- [TASK BRIEF]
Among the lines below, a stretch begins at the one with "A: The calculated band gap is 3.20 eV." and ends at the one with "Answer: calculated band gap 1.46 eV". Repeat that stretch exactly, ends included.

- [DATASET EXCERPTS]
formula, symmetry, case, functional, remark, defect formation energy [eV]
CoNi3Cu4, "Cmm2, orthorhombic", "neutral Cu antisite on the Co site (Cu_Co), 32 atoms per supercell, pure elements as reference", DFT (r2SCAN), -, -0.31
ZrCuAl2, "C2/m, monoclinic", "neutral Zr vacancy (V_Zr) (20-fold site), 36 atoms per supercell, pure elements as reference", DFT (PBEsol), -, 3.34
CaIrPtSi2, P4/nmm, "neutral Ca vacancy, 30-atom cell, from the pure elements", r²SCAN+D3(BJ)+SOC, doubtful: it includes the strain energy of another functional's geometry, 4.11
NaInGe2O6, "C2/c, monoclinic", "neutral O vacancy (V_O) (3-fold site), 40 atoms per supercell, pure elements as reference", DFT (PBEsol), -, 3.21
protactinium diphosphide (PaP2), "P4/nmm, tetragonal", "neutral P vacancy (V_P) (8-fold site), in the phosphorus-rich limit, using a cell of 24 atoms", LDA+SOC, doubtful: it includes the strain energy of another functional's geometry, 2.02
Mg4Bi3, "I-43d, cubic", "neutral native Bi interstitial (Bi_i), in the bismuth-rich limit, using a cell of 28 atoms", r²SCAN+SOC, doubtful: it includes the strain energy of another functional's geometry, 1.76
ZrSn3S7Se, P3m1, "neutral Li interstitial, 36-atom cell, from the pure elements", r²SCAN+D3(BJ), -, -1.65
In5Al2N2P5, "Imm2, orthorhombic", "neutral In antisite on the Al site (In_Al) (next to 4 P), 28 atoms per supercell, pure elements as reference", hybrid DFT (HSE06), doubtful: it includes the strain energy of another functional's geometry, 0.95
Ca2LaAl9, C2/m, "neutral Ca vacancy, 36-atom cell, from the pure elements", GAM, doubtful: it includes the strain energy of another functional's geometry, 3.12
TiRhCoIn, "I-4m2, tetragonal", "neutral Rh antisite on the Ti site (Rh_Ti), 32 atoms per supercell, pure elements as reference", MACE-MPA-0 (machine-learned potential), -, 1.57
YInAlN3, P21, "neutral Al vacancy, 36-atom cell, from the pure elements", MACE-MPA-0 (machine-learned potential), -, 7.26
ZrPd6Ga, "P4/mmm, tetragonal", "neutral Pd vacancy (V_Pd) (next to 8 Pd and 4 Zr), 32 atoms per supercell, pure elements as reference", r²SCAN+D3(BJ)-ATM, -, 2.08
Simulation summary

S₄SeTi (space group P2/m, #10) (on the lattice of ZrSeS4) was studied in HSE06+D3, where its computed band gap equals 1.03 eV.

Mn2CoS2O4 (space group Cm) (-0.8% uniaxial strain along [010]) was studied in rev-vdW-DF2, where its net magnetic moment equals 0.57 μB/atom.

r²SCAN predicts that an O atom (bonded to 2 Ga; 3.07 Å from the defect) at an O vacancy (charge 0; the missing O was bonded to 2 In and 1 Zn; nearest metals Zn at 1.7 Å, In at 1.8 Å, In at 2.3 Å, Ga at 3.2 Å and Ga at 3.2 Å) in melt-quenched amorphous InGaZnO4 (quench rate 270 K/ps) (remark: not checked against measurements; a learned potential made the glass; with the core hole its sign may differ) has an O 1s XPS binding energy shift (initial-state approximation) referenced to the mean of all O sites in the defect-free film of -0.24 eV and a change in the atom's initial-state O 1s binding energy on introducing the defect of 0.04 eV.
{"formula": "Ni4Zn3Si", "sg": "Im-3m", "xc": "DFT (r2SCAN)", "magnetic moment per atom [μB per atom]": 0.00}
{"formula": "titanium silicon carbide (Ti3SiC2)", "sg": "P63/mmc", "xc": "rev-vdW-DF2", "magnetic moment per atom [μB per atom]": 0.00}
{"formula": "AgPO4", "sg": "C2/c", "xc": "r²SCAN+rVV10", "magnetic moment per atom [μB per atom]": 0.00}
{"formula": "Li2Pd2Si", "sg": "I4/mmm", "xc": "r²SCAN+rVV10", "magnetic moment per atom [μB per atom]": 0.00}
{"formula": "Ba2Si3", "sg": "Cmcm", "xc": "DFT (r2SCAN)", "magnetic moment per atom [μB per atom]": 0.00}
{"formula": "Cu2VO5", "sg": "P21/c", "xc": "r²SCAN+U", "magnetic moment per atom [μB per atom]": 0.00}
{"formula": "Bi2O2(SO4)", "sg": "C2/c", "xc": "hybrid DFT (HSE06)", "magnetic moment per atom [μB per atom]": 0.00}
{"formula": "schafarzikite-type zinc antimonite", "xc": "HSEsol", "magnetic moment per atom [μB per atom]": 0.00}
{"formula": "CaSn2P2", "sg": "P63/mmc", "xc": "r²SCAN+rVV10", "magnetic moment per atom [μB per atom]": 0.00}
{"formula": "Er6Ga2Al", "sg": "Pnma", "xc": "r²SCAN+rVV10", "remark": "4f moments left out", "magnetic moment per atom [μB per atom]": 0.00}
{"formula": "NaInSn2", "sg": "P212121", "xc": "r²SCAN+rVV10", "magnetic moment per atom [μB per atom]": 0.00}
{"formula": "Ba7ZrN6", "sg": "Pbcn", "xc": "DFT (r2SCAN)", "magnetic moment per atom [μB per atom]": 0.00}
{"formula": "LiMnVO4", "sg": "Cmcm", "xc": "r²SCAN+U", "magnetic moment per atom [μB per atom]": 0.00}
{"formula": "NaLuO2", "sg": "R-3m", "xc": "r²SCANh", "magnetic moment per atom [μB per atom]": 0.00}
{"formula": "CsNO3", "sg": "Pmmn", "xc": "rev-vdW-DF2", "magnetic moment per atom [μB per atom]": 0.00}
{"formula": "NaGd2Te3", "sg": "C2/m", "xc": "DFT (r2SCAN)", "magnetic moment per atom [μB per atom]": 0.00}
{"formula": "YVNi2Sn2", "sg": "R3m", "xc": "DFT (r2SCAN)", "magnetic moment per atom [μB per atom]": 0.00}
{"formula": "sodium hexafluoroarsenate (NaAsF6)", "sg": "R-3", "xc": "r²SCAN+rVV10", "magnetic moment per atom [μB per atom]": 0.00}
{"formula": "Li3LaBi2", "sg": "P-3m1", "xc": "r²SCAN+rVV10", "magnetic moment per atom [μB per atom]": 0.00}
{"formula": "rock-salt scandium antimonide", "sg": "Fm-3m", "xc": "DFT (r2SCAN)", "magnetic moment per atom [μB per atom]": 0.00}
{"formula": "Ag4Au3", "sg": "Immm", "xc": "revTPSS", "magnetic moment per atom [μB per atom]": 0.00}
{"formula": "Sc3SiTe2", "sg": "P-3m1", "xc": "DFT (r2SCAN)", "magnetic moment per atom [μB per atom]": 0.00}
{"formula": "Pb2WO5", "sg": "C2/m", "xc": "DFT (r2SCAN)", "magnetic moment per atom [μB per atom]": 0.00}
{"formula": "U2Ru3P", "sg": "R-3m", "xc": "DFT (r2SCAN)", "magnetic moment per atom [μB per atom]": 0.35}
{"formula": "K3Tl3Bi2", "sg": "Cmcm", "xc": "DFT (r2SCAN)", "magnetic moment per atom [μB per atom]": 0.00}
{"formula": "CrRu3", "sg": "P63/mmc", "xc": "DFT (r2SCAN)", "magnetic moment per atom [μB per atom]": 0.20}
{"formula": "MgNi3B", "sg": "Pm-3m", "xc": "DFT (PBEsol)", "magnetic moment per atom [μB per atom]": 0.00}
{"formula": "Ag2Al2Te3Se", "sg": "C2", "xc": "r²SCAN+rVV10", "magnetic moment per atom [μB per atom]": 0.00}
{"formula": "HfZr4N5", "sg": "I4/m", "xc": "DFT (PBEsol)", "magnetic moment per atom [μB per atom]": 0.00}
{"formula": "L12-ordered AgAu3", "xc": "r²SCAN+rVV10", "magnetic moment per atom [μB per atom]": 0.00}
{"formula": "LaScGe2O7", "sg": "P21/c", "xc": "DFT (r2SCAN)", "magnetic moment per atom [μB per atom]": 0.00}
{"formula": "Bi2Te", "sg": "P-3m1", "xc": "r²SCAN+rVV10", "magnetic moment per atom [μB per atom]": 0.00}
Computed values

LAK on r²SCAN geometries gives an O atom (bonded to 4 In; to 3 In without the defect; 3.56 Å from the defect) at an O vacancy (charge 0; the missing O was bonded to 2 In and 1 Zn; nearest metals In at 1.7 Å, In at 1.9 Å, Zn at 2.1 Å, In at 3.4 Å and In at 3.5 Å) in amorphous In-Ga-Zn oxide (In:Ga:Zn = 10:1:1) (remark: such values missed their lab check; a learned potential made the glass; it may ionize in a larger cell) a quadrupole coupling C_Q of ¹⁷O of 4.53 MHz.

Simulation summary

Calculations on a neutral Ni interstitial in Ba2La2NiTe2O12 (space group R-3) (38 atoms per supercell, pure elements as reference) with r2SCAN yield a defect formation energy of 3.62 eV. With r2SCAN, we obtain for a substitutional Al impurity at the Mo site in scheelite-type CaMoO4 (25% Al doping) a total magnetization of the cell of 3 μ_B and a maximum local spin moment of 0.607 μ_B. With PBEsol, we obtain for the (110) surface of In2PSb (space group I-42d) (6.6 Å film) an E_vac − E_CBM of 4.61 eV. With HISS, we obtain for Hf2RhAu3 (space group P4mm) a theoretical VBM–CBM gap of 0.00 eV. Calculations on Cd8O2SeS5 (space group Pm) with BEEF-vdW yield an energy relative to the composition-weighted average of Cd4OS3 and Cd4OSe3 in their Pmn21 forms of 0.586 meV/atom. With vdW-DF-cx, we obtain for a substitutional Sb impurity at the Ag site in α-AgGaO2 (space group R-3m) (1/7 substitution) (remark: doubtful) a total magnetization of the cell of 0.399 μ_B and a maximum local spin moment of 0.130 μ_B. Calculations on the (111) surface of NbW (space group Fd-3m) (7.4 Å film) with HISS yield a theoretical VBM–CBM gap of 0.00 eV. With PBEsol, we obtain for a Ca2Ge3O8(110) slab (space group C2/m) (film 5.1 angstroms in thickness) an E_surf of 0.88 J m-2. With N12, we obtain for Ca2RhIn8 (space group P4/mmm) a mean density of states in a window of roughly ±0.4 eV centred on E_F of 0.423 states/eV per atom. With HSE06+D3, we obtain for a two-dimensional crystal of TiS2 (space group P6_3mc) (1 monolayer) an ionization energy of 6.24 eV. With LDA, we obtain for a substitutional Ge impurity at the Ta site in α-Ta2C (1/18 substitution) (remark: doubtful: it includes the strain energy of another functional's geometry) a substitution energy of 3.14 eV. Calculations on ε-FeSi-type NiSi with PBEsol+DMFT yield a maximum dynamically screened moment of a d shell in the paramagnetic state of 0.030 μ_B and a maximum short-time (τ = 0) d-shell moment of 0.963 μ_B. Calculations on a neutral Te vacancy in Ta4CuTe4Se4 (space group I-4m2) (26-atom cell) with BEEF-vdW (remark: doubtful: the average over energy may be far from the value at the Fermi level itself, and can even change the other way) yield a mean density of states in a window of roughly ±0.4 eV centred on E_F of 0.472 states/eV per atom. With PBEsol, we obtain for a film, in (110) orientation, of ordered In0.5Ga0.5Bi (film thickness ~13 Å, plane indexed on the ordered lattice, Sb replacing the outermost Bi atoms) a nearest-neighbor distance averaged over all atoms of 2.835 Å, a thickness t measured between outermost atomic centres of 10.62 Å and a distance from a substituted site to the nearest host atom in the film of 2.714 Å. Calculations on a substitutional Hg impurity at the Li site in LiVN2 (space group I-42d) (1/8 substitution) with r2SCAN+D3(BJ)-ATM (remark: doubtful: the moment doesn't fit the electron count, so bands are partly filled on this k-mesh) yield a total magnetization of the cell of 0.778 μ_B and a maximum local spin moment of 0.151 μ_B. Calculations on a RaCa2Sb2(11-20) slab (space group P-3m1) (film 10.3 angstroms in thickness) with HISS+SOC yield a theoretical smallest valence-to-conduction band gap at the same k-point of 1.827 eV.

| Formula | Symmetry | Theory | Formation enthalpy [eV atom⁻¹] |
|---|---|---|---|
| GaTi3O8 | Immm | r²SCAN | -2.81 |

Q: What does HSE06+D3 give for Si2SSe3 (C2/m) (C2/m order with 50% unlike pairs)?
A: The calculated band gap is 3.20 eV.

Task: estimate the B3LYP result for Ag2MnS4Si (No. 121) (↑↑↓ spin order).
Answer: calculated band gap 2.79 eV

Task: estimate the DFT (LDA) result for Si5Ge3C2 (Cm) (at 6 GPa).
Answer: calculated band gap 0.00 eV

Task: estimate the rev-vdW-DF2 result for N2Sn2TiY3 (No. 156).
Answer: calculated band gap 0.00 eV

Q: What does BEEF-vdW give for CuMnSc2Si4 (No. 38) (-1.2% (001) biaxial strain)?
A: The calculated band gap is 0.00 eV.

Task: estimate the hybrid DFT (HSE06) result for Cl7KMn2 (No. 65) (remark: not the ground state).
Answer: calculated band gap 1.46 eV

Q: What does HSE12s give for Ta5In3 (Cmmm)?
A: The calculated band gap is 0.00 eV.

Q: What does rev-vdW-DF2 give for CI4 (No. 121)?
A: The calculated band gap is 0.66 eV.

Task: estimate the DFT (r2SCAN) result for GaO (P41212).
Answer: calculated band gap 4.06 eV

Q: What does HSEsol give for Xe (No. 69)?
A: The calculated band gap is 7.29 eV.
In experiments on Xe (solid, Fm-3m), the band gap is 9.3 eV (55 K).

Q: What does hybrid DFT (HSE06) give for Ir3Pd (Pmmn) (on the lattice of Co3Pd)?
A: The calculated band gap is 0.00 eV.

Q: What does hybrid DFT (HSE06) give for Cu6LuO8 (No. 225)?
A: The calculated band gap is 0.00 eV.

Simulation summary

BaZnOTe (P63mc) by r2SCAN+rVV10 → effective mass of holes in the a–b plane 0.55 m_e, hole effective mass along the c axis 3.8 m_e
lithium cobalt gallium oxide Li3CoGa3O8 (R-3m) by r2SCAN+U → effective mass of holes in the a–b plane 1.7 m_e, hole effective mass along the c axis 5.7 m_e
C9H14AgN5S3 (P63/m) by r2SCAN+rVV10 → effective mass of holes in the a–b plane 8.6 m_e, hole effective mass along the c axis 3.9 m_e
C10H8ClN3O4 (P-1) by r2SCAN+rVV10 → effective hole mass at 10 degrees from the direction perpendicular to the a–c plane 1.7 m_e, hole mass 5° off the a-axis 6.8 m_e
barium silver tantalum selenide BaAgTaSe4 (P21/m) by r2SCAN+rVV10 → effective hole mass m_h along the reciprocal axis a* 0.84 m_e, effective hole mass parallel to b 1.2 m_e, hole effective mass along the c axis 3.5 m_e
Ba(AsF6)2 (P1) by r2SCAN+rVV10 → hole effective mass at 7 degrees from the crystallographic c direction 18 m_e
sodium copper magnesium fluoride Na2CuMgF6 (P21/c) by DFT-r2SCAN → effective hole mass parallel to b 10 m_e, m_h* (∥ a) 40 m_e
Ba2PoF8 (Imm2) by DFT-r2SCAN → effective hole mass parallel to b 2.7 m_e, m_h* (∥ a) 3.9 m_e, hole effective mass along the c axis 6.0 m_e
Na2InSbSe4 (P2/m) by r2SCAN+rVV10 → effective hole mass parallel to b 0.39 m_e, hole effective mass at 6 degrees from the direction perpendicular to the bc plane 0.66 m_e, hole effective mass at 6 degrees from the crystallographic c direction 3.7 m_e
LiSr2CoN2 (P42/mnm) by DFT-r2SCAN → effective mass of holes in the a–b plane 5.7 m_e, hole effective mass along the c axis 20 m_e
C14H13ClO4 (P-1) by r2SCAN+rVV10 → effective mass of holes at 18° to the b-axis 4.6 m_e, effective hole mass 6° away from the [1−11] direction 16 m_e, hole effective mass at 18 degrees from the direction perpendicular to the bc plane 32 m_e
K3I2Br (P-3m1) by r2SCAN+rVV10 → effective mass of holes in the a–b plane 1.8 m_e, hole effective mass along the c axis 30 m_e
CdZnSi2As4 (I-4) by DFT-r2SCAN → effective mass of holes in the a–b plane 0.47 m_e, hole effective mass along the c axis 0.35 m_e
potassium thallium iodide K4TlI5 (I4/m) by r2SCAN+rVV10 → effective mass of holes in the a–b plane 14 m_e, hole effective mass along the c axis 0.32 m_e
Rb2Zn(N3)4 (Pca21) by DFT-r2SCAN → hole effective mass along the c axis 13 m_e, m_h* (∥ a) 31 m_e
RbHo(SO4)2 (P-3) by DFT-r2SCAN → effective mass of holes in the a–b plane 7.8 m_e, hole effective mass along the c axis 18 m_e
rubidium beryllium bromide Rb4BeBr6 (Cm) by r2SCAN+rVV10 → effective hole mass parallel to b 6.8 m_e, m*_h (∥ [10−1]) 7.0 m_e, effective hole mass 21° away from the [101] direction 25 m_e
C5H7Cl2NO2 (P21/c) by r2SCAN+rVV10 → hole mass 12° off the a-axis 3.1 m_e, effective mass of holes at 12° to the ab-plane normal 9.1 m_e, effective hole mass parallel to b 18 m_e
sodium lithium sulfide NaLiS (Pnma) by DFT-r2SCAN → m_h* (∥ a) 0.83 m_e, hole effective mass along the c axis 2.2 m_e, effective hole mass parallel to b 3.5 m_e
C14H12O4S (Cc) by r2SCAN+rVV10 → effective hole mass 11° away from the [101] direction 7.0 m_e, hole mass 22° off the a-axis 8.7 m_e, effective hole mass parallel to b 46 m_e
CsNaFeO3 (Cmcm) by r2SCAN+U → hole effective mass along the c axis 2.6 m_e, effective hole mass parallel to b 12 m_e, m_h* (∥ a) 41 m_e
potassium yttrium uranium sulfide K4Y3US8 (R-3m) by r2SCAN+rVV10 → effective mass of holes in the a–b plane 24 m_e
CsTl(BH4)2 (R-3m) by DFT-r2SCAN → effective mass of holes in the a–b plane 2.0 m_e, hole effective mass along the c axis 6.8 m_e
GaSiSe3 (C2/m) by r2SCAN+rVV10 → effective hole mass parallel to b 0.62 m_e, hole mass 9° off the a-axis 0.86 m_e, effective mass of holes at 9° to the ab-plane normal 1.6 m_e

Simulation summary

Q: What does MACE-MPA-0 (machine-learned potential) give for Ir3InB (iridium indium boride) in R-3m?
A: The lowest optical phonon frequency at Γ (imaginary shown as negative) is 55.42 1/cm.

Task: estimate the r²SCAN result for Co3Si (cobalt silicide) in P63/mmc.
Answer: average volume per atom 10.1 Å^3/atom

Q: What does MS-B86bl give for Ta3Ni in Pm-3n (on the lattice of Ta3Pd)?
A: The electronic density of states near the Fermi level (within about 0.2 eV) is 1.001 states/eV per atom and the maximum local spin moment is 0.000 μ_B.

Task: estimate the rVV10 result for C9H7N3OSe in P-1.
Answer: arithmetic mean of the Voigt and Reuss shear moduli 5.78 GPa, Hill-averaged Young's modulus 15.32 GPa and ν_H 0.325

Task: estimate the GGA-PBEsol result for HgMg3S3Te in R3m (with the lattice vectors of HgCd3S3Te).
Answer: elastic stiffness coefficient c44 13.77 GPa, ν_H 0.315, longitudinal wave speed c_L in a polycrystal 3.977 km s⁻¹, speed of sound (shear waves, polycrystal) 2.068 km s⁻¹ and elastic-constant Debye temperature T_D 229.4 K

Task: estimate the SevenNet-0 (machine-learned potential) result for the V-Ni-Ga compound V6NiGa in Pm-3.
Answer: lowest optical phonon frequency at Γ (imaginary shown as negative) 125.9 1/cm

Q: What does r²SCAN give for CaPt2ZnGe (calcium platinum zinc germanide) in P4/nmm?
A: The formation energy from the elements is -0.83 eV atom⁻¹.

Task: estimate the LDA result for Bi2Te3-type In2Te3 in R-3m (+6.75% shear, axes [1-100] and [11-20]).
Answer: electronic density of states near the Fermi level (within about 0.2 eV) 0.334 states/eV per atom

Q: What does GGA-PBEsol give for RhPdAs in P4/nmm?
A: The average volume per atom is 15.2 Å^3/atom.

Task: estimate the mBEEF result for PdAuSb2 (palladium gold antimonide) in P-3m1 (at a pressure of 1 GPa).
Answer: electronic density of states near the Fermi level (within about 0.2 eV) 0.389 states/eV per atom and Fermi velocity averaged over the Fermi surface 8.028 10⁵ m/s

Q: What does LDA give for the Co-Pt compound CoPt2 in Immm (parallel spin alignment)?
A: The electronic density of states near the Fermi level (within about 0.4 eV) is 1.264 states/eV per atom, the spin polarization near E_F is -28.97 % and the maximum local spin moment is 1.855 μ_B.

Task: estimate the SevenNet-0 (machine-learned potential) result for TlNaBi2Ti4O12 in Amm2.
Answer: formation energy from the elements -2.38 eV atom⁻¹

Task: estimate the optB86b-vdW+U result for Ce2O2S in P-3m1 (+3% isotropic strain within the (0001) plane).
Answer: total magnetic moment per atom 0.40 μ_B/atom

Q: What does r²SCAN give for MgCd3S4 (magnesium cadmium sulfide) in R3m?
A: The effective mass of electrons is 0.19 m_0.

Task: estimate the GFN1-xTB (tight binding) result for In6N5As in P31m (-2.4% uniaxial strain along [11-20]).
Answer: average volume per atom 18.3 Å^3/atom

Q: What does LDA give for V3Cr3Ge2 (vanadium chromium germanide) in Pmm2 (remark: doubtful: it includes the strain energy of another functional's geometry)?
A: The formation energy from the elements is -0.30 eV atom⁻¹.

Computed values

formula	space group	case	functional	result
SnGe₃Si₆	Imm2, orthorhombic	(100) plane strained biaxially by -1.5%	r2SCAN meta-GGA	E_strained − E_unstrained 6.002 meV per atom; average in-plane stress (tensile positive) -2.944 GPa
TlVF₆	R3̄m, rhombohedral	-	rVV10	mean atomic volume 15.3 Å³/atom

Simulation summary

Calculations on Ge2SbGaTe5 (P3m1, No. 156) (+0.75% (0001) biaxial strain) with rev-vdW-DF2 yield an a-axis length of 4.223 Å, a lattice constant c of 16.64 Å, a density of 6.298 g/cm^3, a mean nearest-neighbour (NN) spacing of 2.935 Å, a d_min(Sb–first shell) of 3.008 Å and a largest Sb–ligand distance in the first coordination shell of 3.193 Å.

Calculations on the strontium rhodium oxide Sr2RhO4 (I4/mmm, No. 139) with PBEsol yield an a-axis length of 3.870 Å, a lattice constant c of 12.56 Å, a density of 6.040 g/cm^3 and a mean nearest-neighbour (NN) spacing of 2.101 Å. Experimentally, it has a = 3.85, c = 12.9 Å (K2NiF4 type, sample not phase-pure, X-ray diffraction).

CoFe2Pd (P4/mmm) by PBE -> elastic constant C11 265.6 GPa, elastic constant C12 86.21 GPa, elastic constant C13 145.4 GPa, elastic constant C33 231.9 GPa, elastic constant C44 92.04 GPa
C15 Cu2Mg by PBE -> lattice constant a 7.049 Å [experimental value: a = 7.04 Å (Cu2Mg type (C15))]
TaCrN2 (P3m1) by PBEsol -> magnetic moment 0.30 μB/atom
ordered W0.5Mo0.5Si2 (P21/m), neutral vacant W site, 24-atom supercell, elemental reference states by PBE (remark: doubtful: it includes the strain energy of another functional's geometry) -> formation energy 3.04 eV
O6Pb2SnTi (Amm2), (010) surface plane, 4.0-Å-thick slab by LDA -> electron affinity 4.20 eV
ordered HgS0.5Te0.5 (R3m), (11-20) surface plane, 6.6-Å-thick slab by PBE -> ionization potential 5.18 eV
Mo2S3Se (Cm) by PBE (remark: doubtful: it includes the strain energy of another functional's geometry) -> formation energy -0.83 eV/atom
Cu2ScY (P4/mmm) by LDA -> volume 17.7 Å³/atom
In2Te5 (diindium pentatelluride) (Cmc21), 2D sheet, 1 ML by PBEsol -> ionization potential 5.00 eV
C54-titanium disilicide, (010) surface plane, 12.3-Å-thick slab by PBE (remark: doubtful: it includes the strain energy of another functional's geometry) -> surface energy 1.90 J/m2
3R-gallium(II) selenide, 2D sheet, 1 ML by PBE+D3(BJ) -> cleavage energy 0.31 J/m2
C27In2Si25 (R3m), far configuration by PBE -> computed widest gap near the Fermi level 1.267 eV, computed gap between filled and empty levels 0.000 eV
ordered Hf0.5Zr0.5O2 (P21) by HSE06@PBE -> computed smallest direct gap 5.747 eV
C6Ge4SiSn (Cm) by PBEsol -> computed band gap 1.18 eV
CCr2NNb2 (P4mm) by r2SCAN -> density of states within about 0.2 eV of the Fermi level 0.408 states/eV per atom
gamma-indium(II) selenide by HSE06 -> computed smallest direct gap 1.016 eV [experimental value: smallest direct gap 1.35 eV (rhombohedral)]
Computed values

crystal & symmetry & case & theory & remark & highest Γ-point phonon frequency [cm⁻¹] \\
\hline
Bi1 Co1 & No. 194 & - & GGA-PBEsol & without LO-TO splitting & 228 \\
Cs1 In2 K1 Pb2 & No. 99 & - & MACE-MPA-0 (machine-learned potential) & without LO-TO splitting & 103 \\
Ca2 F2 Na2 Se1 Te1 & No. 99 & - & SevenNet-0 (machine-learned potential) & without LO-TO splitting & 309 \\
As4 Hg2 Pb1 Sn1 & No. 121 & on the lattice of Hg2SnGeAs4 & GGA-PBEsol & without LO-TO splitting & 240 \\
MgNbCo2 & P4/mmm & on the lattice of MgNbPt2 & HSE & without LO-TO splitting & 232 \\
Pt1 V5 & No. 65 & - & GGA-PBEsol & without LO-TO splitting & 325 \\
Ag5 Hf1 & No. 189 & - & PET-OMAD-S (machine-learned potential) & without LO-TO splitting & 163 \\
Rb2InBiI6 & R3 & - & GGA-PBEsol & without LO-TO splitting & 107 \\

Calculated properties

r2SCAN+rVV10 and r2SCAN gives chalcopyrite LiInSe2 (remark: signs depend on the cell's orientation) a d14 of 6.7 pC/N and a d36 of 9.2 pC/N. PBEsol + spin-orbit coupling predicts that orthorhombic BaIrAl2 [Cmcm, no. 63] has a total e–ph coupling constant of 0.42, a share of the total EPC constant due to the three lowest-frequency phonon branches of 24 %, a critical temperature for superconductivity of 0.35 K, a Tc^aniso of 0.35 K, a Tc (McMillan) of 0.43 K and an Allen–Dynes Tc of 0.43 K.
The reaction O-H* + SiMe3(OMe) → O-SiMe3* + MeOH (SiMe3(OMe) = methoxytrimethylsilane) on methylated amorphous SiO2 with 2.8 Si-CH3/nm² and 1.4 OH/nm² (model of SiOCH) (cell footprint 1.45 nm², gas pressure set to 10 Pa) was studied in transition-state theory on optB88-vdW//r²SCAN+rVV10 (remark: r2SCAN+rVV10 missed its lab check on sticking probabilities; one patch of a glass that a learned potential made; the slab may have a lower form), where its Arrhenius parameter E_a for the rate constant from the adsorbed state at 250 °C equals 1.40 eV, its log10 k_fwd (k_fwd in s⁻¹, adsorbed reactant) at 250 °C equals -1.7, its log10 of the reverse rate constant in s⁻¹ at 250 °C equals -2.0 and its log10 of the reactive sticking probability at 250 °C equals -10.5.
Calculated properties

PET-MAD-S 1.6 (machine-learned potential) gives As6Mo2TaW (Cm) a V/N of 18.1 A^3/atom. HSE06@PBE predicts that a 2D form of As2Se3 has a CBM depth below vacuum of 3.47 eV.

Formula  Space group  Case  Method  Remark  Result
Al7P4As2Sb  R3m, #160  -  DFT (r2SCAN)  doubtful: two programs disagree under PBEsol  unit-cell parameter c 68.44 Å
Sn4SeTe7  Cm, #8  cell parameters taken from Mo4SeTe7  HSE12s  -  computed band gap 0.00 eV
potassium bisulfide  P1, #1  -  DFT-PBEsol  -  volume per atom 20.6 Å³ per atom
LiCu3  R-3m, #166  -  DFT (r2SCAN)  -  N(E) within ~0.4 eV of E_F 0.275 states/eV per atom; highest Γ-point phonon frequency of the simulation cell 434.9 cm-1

- [FINISHED TASK]
A: The calculated band gap is 3.20 eV.

Task: estimate the B3LYP result for Ag2MnS4Si (No. 121) (↑↑↓ spin order).
Answer: calculated band gap 2.79 eV

Task: estimate the DFT (LDA) result for Si5Ge3C2 (Cm) (at 6 GPa).
Answer: calculated band gap 0.00 eV

Task: estimate the rev-vdW-DF2 result for N2Sn2TiY3 (No. 156).
Answer: calculated band gap 0.00 eV

Q: What does BEEF-vdW give for CuMnSc2Si4 (No. 38) (-1.2% (001) biaxial strain)?
A: The calculated band gap is 0.00 eV.

Task: estimate the hybrid DFT (HSE06) result for Cl7KMn2 (No. 65) (remark: not the ground state).
Answer: calculated band gap 1.46 eV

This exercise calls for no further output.